*What is needed:* From the records that follow, give the number of lines that include the word "rhombohedral", with no further words.
☆ ☆ ☆ ☆ ☆
Crystal; Symmetry; Functional; Bulk modulus [GPa]
Zr8N9; Cmcm; r2SCAN; 245
Pb3Fe4O9; R-3; r2SCAN+U; 74
monoclinic MnCoPt; Cm; r2SCAN; 127
monoclinic CrSi4O11; P2_1; r2SCAN+U+rVV10; 36
monoclinic CaMn2Fe14O24; Cm; r2SCAN+U; 152
trigonal NaFe5O8; P-3c1; r2SCAN+U; 120
rhombohedral CrIrO6; R-3; r2SCAN; 80
rhombohedral Rb3ZnSbSe; R3m; r2SCAN; 11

CoGa2Al6 (P-62m) by r2SCAN meta-GGA -> energy of formation -0.1 eV per atom
In0.125Ga0.875As/Al0.1875Ga0.8125As0.1875P0.8125, strained to GaAs (001) by HSE06 + SOC -> electron barrier from the first layer into the second 0.226 eV, hole barrier from the first layer into the second 0.393 eV, theoretical first layer's gap 1.09 eV, theoretical second layer's gap 1.71 eV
☆ ☆ ☆ ☆ ☆
*Expected output:* 2